Each line of the listing below that includes "PBEsol" should be reported.

- - - -

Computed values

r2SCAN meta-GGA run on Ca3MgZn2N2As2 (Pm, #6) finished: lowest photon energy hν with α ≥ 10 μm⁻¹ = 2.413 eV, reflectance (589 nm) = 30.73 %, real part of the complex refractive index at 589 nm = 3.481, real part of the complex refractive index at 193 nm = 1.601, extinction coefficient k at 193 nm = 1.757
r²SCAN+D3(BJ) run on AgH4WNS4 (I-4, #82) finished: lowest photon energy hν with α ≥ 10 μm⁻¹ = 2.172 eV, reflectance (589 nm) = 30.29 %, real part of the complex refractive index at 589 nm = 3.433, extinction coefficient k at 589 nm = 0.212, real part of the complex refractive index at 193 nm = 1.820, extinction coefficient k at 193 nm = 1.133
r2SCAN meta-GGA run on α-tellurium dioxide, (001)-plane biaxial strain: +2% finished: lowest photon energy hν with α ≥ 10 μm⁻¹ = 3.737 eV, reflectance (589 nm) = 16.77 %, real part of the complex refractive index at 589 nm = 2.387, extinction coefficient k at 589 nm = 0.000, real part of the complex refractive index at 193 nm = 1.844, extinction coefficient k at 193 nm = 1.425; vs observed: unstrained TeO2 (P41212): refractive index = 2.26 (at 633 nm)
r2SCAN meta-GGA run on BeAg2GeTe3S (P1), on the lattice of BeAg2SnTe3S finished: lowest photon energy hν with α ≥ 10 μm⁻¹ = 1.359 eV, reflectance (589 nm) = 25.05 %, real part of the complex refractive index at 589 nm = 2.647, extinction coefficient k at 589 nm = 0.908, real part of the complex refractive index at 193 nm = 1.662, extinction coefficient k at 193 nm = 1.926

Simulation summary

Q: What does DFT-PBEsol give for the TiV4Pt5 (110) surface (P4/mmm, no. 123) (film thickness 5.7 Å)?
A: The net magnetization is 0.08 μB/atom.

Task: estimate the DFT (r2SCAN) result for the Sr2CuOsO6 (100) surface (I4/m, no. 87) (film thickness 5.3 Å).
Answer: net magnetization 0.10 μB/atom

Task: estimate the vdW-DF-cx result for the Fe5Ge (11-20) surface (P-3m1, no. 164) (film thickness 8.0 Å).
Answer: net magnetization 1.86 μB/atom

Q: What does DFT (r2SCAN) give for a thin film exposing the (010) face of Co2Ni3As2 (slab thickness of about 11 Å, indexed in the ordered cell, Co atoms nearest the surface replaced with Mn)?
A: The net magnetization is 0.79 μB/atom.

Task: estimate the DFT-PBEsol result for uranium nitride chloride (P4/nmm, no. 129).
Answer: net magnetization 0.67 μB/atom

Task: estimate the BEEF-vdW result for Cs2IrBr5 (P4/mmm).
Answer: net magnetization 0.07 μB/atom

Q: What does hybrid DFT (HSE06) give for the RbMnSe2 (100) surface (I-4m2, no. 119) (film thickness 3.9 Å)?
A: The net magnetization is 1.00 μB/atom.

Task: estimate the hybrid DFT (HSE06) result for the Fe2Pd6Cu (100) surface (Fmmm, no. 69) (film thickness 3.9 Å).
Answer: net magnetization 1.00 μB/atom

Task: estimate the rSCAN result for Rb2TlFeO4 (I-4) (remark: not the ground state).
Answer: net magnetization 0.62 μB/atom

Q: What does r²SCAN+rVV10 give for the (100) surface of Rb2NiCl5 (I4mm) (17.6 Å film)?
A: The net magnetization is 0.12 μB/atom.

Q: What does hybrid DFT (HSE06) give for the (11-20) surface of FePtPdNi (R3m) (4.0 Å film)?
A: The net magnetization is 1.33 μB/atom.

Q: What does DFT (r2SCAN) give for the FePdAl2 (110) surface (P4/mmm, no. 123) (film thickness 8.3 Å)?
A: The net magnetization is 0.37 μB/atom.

- - - -

--- EXPECTED ANSWER ---
Q: What does DFT-PBEsol give for the TiV4Pt5 (110) surface (P4/mmm, no. 123) (film thickness 5.7 Å)?
Task: estimate the DFT-PBEsol result for uranium nitride chloride (P4/nmm, no. 129).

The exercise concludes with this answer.